> _WORK TO COMPLETE_
What lines in the entries hold the string "this"? List them.

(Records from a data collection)
Estimates from a network trained on simulations for known or invented materials:

According to ML-r²SCAN, CsPb [I41/acd] has an effective mass (holes) of 0.62 mₑ.

According to an ML model of a dielectric-dependent hybrid + spin-orbit coupling, the SrSnO3–YLuO3 heterointerface, pseudomorphic on LaGaO3(001) (remark: this method failed a lab check) has a VBM of SrSnO3 relative to YLuO3 of -1.37 eV.

According to ML-r²SCAN, the interface between CoMo and HfO2, with 4.5 O/nm² at the interface (remark: a learned potential made the glass; this method failed a lab check) has a WF_eff of 4.56 eV.

At the ML-r²SCAN+D3 level, amorphous Ge40Si15Te45 (at.%) (remark: a learned potential made the glass) shows a ΔE_f of 0.08 eV/atom.

At the ML-r²SCAN+rVV10 with HSE06 band edges level, spinel ZnRh2O4 (100) deposited on cubic Ag2O (100) shows a VBM of ZnRh2O4 relative to Ag2O of -0.30 eV.

According to ML-r²SCAN, O6 Pt1 Sr2 Te1 [C2/m] has an estimated VBM–CBM gap of 1.97 eV.

According to ML-HSE06, a (001) slab of B1 Cr1 Mg1 O4 [Pnma] (from the bulk band edges) has an ionisation energy of 7.41 eV.

At the ML-r²SCAN+rVV10 level, a (2-30) slab of zinc pyrophosphate [P-1] shows an ionisation energy of 7.91 eV.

> _EXERCISE ANSWER_
According to an ML model of a dielectric-dependent hybrid + spin-orbit coupling, the SrSnO3–YLuO3 heterointerface, pseudomorphic on LaGaO3(001) (remark: this method failed a lab check) has a VBM of SrSnO3 relative to YLuO3 of -1.37 eV.
According to ML-r²SCAN, the interface between CoMo and HfO2, with 4.5 O/nm² at the interface (remark: a learned potential made the glass; this method failed a lab check) has a WF_eff of 4.56 eV.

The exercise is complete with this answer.